§ **Task directions**
Look through the data below and extract, unchanged, the lines from the one that contains "V_Bader(F) 10.4 Å³" to the one that contains "gas-phase dissociative electron", both included.

§ **Data for this task**

.....

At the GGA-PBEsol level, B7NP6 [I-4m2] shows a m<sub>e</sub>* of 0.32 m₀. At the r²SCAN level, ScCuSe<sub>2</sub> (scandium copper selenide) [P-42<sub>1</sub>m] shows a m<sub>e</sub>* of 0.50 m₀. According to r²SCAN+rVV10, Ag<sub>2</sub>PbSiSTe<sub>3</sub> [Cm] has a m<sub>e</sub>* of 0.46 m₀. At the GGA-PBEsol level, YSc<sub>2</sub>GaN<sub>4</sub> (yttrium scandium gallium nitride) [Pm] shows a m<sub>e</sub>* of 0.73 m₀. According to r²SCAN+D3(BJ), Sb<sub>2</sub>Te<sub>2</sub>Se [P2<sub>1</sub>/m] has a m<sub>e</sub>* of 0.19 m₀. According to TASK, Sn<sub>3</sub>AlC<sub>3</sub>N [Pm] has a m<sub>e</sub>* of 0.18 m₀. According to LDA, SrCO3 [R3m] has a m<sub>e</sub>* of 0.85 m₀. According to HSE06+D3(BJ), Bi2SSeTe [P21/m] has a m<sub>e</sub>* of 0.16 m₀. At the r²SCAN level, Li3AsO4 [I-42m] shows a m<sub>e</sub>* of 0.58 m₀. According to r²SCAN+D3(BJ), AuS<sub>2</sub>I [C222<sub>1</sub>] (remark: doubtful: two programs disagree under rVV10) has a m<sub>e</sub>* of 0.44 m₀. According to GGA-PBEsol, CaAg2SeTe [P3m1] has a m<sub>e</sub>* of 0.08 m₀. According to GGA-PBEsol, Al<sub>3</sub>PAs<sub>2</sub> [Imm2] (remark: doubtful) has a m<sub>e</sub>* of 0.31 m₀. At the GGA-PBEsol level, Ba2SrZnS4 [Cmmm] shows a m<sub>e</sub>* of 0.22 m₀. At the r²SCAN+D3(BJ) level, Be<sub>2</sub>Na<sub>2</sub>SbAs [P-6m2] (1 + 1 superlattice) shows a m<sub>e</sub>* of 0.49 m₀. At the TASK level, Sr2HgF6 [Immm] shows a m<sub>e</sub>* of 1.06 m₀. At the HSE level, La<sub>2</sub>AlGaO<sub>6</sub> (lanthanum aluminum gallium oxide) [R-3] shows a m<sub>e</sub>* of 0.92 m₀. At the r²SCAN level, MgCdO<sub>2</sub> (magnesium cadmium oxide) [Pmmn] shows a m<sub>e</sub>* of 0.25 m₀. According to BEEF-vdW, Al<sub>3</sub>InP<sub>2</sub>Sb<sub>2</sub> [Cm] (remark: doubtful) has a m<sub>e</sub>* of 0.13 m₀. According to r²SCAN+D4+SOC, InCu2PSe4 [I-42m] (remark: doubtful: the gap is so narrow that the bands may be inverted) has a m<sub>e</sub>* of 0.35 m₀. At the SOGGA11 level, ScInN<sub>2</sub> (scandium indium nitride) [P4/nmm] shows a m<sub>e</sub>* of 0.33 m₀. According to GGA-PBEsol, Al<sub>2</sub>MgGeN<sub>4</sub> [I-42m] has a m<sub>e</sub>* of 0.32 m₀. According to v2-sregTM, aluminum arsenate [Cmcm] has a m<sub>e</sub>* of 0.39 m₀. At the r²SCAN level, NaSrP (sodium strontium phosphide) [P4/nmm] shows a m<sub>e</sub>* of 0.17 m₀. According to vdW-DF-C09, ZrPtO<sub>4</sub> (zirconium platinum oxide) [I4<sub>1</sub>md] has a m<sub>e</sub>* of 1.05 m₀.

.....

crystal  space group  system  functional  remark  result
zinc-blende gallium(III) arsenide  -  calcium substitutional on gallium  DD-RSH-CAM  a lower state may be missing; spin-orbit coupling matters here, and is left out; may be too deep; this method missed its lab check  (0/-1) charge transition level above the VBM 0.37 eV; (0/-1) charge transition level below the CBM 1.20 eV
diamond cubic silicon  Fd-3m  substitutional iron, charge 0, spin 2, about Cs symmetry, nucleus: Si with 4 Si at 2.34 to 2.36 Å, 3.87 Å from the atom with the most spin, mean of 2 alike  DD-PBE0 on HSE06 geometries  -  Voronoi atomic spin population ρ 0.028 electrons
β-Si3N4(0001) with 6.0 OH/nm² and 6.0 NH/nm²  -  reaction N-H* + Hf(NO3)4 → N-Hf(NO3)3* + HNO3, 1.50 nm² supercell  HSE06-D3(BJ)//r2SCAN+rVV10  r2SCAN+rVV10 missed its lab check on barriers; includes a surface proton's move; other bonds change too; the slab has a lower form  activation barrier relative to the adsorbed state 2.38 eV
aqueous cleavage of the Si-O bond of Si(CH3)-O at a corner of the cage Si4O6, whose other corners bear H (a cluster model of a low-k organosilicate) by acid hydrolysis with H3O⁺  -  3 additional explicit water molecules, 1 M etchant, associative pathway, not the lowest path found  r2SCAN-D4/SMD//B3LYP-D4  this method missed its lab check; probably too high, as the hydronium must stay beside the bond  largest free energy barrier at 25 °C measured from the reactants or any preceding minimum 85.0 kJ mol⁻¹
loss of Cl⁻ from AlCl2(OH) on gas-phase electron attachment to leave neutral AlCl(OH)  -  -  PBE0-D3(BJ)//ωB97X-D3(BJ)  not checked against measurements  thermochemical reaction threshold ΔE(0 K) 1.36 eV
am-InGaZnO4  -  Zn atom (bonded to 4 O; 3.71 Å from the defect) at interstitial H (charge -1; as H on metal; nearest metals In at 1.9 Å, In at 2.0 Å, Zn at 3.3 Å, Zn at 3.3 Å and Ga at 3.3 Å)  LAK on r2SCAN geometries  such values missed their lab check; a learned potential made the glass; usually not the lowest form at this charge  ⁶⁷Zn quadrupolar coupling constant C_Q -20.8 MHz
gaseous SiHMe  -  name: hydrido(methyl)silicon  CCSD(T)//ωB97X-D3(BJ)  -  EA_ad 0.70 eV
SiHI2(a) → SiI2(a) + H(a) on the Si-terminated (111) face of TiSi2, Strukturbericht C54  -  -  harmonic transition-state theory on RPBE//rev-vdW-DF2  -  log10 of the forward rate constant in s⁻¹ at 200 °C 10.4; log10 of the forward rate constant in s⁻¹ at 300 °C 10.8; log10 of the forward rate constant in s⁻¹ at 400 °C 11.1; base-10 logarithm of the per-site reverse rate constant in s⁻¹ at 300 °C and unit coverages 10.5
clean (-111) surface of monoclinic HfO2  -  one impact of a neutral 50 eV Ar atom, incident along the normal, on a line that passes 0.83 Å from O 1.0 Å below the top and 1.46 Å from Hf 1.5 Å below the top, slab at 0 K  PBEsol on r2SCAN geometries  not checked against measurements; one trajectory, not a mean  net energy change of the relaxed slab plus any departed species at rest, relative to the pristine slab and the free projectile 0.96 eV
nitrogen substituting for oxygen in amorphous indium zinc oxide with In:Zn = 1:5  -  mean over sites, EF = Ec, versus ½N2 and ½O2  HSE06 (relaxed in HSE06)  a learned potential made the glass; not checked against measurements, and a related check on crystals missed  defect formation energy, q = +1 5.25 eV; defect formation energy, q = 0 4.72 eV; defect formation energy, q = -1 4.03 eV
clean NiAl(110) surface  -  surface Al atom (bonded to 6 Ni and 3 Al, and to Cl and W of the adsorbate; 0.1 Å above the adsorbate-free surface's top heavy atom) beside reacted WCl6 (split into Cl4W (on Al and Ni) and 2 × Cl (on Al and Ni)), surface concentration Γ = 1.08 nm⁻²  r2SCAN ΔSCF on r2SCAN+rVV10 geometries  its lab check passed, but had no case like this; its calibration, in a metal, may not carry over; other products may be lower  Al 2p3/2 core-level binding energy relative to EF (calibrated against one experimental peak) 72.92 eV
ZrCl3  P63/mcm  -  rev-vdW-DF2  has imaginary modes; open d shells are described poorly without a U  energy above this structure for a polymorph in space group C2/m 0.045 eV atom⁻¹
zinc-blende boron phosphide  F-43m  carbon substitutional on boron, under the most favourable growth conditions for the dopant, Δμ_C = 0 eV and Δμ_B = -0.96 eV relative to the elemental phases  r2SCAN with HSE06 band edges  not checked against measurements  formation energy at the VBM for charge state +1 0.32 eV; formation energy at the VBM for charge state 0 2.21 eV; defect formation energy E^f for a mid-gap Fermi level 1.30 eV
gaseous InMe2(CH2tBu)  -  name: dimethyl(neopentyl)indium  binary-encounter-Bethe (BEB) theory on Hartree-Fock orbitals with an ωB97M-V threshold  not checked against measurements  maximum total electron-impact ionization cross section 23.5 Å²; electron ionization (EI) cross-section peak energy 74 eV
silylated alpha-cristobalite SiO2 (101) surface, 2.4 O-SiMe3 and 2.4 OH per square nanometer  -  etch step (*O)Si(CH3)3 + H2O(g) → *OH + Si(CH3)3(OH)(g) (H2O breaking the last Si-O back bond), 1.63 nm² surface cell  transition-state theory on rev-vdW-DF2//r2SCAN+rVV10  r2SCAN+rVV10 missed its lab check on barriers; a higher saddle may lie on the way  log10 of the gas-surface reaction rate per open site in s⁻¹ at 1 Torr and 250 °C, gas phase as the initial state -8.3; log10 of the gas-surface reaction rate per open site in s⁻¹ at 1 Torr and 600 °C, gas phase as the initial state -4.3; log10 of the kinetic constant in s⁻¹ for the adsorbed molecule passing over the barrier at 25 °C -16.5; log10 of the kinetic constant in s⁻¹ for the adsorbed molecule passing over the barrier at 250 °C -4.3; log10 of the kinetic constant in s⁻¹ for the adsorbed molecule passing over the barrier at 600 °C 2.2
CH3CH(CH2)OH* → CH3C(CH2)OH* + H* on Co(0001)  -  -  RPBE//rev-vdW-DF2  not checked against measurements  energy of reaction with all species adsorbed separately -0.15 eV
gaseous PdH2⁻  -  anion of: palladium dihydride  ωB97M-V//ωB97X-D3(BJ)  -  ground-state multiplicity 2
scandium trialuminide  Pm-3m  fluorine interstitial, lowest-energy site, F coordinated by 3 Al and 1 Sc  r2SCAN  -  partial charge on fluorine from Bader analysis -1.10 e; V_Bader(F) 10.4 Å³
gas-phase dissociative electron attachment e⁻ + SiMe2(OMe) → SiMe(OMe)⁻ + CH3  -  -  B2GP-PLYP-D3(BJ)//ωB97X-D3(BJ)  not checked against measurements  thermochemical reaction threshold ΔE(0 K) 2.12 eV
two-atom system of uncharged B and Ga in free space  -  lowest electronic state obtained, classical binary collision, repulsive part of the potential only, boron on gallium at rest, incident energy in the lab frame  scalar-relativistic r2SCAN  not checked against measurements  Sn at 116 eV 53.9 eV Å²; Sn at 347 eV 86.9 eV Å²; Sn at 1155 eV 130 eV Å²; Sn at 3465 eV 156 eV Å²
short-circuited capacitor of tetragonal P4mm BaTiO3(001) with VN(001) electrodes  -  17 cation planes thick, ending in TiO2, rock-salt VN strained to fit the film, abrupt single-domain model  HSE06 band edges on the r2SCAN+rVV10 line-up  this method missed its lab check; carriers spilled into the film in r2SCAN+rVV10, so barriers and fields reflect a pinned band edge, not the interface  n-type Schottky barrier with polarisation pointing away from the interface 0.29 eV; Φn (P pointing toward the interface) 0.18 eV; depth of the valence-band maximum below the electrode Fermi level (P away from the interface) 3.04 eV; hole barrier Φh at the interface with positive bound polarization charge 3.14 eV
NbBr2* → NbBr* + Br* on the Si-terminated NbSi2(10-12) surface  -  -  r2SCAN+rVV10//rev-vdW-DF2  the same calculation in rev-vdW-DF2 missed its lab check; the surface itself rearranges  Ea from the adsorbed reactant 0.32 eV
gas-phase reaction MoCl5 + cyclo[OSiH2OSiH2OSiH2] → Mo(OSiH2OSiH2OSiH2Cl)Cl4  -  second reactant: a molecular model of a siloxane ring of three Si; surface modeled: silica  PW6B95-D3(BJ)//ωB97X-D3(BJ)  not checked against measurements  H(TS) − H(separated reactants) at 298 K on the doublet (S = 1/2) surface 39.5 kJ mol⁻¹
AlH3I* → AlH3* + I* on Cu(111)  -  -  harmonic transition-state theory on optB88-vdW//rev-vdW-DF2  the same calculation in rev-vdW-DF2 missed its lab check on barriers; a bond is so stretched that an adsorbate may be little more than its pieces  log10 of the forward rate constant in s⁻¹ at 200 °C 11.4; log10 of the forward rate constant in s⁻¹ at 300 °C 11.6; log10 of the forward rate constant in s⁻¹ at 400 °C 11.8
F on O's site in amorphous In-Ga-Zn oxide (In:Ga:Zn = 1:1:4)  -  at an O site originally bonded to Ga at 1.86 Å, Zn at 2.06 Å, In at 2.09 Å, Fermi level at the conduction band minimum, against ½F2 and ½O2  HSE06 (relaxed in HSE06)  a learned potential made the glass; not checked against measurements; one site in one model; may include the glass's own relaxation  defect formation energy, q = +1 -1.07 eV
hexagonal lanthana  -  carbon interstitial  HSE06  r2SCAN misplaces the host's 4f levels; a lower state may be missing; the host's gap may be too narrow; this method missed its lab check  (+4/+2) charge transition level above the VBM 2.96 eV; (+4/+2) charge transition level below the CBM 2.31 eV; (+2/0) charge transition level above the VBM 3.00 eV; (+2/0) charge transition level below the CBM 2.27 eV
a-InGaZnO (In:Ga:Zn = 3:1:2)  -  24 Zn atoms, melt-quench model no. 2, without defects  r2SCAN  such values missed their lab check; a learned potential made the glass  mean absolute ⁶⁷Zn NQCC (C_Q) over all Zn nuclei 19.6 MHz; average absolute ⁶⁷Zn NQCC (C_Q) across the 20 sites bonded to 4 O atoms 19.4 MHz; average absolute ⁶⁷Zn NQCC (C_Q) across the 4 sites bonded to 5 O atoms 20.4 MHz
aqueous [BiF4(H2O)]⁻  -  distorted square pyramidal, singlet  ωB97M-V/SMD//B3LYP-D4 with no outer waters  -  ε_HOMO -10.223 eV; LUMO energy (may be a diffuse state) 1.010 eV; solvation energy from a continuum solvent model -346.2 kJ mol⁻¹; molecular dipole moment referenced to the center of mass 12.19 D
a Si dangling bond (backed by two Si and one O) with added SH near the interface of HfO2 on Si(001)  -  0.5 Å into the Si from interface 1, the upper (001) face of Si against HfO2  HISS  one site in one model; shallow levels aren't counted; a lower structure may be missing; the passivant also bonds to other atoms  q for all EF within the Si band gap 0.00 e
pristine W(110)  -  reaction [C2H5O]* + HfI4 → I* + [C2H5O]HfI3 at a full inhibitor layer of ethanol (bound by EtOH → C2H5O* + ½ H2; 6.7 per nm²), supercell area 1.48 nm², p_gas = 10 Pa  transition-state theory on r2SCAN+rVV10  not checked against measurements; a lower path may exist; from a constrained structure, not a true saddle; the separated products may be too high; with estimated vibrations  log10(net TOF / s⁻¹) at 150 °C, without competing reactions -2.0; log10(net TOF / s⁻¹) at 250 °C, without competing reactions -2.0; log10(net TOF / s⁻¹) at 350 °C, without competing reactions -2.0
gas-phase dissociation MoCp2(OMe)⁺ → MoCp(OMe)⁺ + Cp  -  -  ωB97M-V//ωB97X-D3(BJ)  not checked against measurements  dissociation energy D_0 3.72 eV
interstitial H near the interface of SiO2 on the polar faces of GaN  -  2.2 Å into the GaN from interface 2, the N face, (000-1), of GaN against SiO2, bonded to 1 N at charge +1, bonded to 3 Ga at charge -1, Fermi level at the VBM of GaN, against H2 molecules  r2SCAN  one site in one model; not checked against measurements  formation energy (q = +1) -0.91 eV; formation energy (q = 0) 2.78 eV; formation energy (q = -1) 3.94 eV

.....

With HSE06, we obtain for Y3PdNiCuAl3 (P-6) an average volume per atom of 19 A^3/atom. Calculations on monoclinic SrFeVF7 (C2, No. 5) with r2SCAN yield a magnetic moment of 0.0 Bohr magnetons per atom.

.....

§ **Solution to the problem**
scandium trialuminide  Pm-3m  fluorine interstitial, lowest-energy site, F coordinated by 3 Al and 1 Sc  r2SCAN  -  partial charge on fluorine from Bader analysis -1.10 e; V_Bader(F) 10.4 Å³
gas-phase dissociative electron attachment e⁻ + SiMe2(OMe) → SiMe(OMe)⁻ + CH3  -  -  B2GP-PLYP-D3(BJ)//ωB97X-D3(BJ)  not checked against measurements  thermochemical reaction threshold ΔE(0 K) 2.12 eV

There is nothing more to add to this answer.